[PROBLEM TO WORK ON] Restate word for word the lines of the material below, from the line with "Task: estimate the DFT-PBEsol" to the line with "Answer: formation energy 2.72 eV", both lines included, and no others.

[EXERCISE INPUTS]
of the reacting C atom at the transition state is -0.16 e and the Bader charge of the reacting H atom at the transition state is -0.06 e. We ran PBEsol ΔSCF on r²SCAN+rVV10 geometries on bare Co(0001) (remark: its calibration, in a metal, may not carry over) and found that its core-level Co 2p3/2 binding energy (interior line, in the bulk, from the Fermi level, calibrated to one measured line) is 778.35 eV. When RbAu<sub>4</sub>In<sub>6</sub> (space group P-6m2, No. 187) (r2SCAN-relaxed structure) is calculated with LAK + Boltzmann transport with a constant mean free path (remark: not checked against measurements), the transverse orbital magnetoresistance Δρ/ρ (averaged over three axes, with field times mean free path at 100 T nm) is 3.7 %, the transverse orbital magnetoresistance Δρ/ρ (averaged over three axes, with field times mean free path at 1000 T nm) is 81 %, the longitudinal orbital magnetoresistance Δρ/ρ (averaged over three axes, with field times mean free path at 100 T nm) is 1.4 % and the longitudinal orbital magnetoresistance Δρ/ρ (averaged over three axes, with field times mean free path at 1000 T nm) is 22 %. When glide on (110) with slip vector 1/2[1-11] in RhAl (space group Pm-3m, No. 221) (3% tensile strain normal to the plane, including the work done against the constant normal stress) is calculated with PBEsol on r²SCAN geometries (remark: not checked against measurements; the energy rises all the way to the end), the unstable stacking fault energy (relaxed only along the normal) is 941 mJ/m². When the aqueous conversion of [Sb(OH)(H2O)4]²⁺ (distorted square pyramidal, singlet) to [Sb(OH)(H2O)5]²⁺ (pentagonal pyramidal, singlet) (mass-balanced with liquid-phase water) is calculated with LC-ωPBE-D3(BJ)/SMD//B3LYP-D4 with no outer waters (remark: not checked against measurements), the standard Gibbs energy change at 25 °C is 2.7 kJ/mol. We ran DD-RSH-CAM on Ta<sub>Ga</sub> in monoclinic Ga<sub>2</sub>O<sub>3</sub> (4i site, CN = 6 (O), mean d = 2.00 Å) and found that its distance from the Ta atom to its nearest neighbour, O (charge +2) is 1.91 Å, its displacement of the Ta atom from the lattice site (charge +2) is 0.04 Å, its distance from the Ta atom to its nearest neighbour, O (charge +1) is 1.97 Å and its displacement of the Ta atom from the lattice site (charge +1) is 0.02 Å. We ran RPBE on rescaled rev-vdW-DF2 geometries on the Pt_Ir defect 2.3 Å beneath the Al/Ir-terminated (110) surface of IrAl (remark: the same calculation in rev-vdW-DF2 missed its lab check on pure metals) and found that its substitution energy (Pt taken from solid Pt, Ir returned to solid Ir) is -0.13 eV and its segregation energy (from the like site 4.4 Å deep, negative if this site is favored) is -0.32 eV. We ran rev-vdW-DF2//r²SCAN+rVV10 on the reaction Mo(cht)(CO)3 → Mo(cht)(CO)2* + CO* (Mo(cht)(CO)3 = tricarbonyl(cycloheptatriene)molybdenum) on clean TiN(100) (surface cell area 1.16 nm²) (remark: r2SCAN+rVV10 missed its lab check on barriers) and found that its transition-state energy (relative to the separated reactants) is -0.58 eV. When the reaction N-H* + HfCl4 → N-HfCl3* + HCl at a full inhibitor layer of benzotriazole (bound by benzotriazole + NH2* → C6H4N3* + NH3; 3.4 per nm²), less one molecule per cell, on a-Si<sub>3</sub>N<sub>4</sub> surface bearing 4.3 NH<sub>2</sub> groups and 4.3 NH groups per nm² (surface cell area 1.16 nm²) is calculated with r²SCAN+rVV10 (remark: not checked against measurements; from a constrained structure, not a true saddle; its edge-sharing tetrahedra may be unusually reactive; one patch of a glass that a learned potential made; the slab has a lower form), the transition-state energy (relative to the separated reactants) is -0.08 eV, the activation barrier (from the adsorbed state) is 1.22 eV and the shift of the transition-state energy by the inhibitor (inhibited less uninhibited surface, each at its best site) is 1.21 eV. When an In atom (with a share of the trapped electrons; neighbours O at 2.12, 2.19, 2.20, 2.23 and 2.29 Å; nearest metal Zn at 3.06 Å; 2.15 Å from the defect) at an O vacancy (charge 0; the missing O was bonded to 2 In and 1 Ga; nearest metals Ga at 1.8 Å, In at 2.1 Å, In at 2.6 Å, In at 3.1 Å and In at 3.2 Å) in In-Ga-Zn oxide (amorphous, 10:1:1 metal atomic ratio) is calculated with LAK on r²SCAN geometries (remark: such values missed their lab check, which had only other elements; a learned potential made the glass; it may ionize in a larger cell), the quadrupole coupling C_Q of ¹¹⁵In is -156 MHz and the field-gradient asymmetry η is 0.62. When the Al monovacancy on the Al termination of D022-type Al<sub>3</sub>Ti(110) (most stable termination, unreconstructed) is calculated with GGA-PBEsol (remark: the same calculation in r2SCAN missed its lab check on pure metals' adatoms), the migration barrier (along [-110]) is 0.65 eV, the activation energy of diffusion, formation plus migration (along [-110], stoichiometric crystal at 300 °C) is 2.00 eV, the migration barrier (across [-110]) is 1.07 eV and the activation energy of diffusion, formation plus migration (across [-110], stoichiometric crystal at 300 °C) is 2.42 eV. We ran r²SCAN+rVV10 on a short-circuited TiN(111)/Al<sub>0.67</sub>Sc<sub>0.33</sub>N(0001)/TiN(111) capacitor with a wurtzite film and N-terminated electrodes (thickness: 8 cation planes, alloy ordering: zigzag chains of the minority cation, electrodes: B1 TiN strained to the film, model: abrupt, single-domain, interface: the one P points to) (remark: not checked against measurements; the electrode is strained by up to 5.6%) and found that its areal density of contacts from the film's Al to the electrode's N is 3.6 per nm², its shortest length of contacts from the film's Al to the electrode's N is 1.97 Å, its mean length of contacts from the film's Al to the electrode's N is 1.97 Å, its areal density of contacts from the film's Sc to the electrode's N is 10.9 per nm², its shortest length of contacts from the film's Sc to the electrode's N is 2.37 Å and its mean length of contacts from the film's Sc to the electrode's N is 2.39 Å. When a wurtzite AlN(0001) thin-film capacitor with its top and bottom Rh(111) electrodes shorted together (t<sub>FE</sub> = 8 cation layers, Rh (fcc) strained to the FE, abrupt interfaces, single domain, P pointing toward higher layer numbers) is calculated with r²SCAN+rVV10 (remark: not checked against measurements), the density of states at the Fermi level in cation plane 1 is 0.012 per eV per cation, the density of states at the Fermi level in cation plane 2 is 0.0012 per eV per cation, the density of states at the Fermi level in cation plane 3 is 0.00015 per eV per cation, the density of states at the Fermi level in cation plane 4 is 2.8e-05 per eV per cation, the density of states at the Fermi level in cation plane 5 is 7.9e-05 per eV per cation and the density of states at the Fermi level in cation plane 6 is 0.00061 per eV per cation. We ran DD-PBE0 on interstitial O in a non-crystalline In-Ga-Zn mixed oxide (In:Ga:Zn = 4:2:3 by moles of metal) (at a site where it rests at charge 0 as a peroxide ion, with O bonded to Ga at 1.96 Å, Zn at 2.07 Å, and O bonded to Zn at 2.19 Å, In at 2.29 Å, In at 2.37 Å) (remark: a learned potential made the glass; not checked against measurements, and a related check on crystals missed; a single hole may be bound too weakly; one site in one model) and found that its transition level below conduction band (0/-1) is 0.08 eV, its transition level below conduction band (-1/-2) is 1.52 eV, its transition level above valence band (0/-1) is 3.02 eV and its transition level above valence band (-1/-2) is 1.57 eV.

Simulation summary

Q: What does AM05 give for the neutral point defect V_Ag (site 4 of 7) in orthorhombic Mg-Ag-Al compound MgAg14Al (space group #38) (32-atom cell, μi = μi(pure element)) (remark: doubtful: it includes the strain energy of another functional's geometry)?
A: The formation energy is 1.06 eV.

Q: What does DFT-HSE06 give for the neutral point defect V_In in spinel magnesium indium selenide (28-atom cell, μi = μi(pure element)) (remark: doubtful: it includes the strain energy of another functional's geometry)?
A: The formation energy is 5.85 eV.

Task: estimate the DFT-r2SCAN result for the neutral point defect O_i in triclinic V2OF4 (space group #2) (28-atom cell, μi = μi(pure element)).
Answer: formation energy -0.10 eV

Q: What does PET-OMat-S (machine-learned potential) give for the neutral point defect V_Sn (site 2 of 3) in monoclinic tin germanide Sn3Ge13 (space group #8) (Sn-rich case, periodic cell with 32 atoms)?
A: The formation energy is 1.58 eV.

Q: What does r2SCAN+rVV10 give for a neutral Mo-on-Se antisite (site 1 of 2) in Mo2SSe2Te (space group P-6m2) (36-atom cell, from the pure elements)?
A: The formation energy is 4.68 eV.

Task: estimate the DFT (LDA) result for the neutral point defect N_i in tetragonal Ba3Ge2Te6 (space group #139) (33-atom cell, μi = μi(pure element)) (remark: doubtful: it includes the strain energy of another functional's geometry).
Answer: formation energy 0.81 eV

Q: What does DFT-PBEsol give for a neutral Ti vacancy in TiRhP (space group P31m) (27-atom cell, from the pure elements)?
A: The formation energy is 3.10 eV.

Q: What does DFT-HSE06 give for the neutral point defect V_Sn in orthorhombic tin silicide SnSi11 (space group #21) (Si-rich case, periodic cell with 48 atoms) (remark: doubtful: it includes the strain energy of another functional's geometry)?
A: The formation energy is 4.54 eV.

Task: estimate the DFT-PBEsol result for the neutral point defect V_Cr in orthorhombic Mo-Cr-Ir compound Mo2CrIr5 (space group #38) (32-atom cell, μi = μi(pure element)).
Answer: formation energy 2.72 eV

Task: estimate the PET-MAD-S 1.6 (machine-learned potential) result for the neutral point defect V_Ru in tetragonal Sc-Ru-Pd compound Sc3RuPd2 (space group #123) (24-atom cell, μi = μi(pure element)).
Answer: formation energy 2.03 eV

Q: What does DFT-PBEsol give for the neutral point defect P_Al (site 1 of 2) in orthorhombic gallium aluminum phosphide Ga4Al3P7 (space group #44) (28-atom cell, μi = μi(pure element))?
A: The formation energy is 2.97 eV.

Task: estimate the DFT-HSE06 result for the neutral point defect V_Ag (site 2 of 2) in tetragonal LiAg2SbS4 (space group #82) (32-atom cell, μi = μi(pure element)) (remark: doubtful: it includes the strain energy of another functional's geometry).
Answer: formation energy 2.03 eV

Task: estimate the DFT-HSE06 result for the neutral point defect V_O in tetragonal barium strontium magnesium oxide Ba2SrMgO (space group #123) (30-atom cell, μi = μi(pure element)) (remark: doubtful: it includes the strain energy of another functional's geometry).
Answer: formation energy 5.48 eV

Q: What does DFT (LDA) give for a neutral Ga-on-In antisite (site 2 of 2) in In3Ga5As8 (space group Fmm2) (32-atom cell, from the pure elements) (remark: doubtful: it includes the strain energy of another functional's geometry)?
A: The formation energy is -0.08 eV.

Task: estimate the MACE-MPA-0 (machine-learned potential) result for the neutral point defect V_Ge in hexagonal Ti4AlGeC2 (space group #187) (32-atom cell, μi = μi(pure element)).
Answer: formation energy 2.26 eV

Q: What does DFT-r2SCAN give for a neutral Mo vacancy (site 1 of 2) in Mo3VTe8 (space group P-6m2) (36-atom cell, from the pure elements) (remark: doubtful: it includes the strain energy of another functional's geometry)?
A: The formation energy is 3.80 eV.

## amorphous In-Ga-Zn oxide (In:Ga:Zn = 5:1:3), In atom (bonded to 5 O; 3.59 Å from the defect) at an O vacancy holding two H (charge +2; as one H on metal and a hydroxyl; the missing O was bonded to 3 In and 1 Zn; nearest metals In at 2.0 Å, In at 2.5 Å, In at 2.6 Å, Zn at 2.6 Å and In at 3.6 Å)
HSE06 on r2SCAN geometries results
remark: such values missed their lab check, which had only other elements; a learned potential made the glass; the sign means little, as η is near 1
quadrupole coupling C_Q of ¹¹⁵In: 196 MHz

## silicon (001)-2x1 passivated with chlorine except at the sites involved, reaction SiH3CH3(g) → SiH3* + CH3* (dissociative adsorption) at the two atoms of one dimer (bare Si and bare Si), 2.36 nm² supercell
rev-vdW-DF2//r2SCAN+rVV10 results
remark: r2SCAN+rVV10 missed its lab check on barriers; a higher saddle may lie on the way
activation barrier (from the adsorbed state): 1.23 eV
transition-state energy (relative to the separated reactants): 0.51 eV
reverse barrier: 2.87 eV

## bare (110) face of NiAl, C atom (bonded to 3 F, and to Al of the surface) of intact adsorbed CF3, adsorbed at a surface density of 1.08 × 10¹⁴ per cm²
PBEsol ΔSCF on r2SCAN+rVV10 geometries results
remark: its lab check passed, but had no case like this; at best metastable, as a reacted form is lower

[ANSWER SECTION]
Task: estimate the DFT-PBEsol result for the neutral point defect V_Cr in orthorhombic Mo-Cr-Ir compound Mo2CrIr5 (space group #38) (32-atom cell, μi = μi(pure element)).
Answer: formation energy 2.72 eV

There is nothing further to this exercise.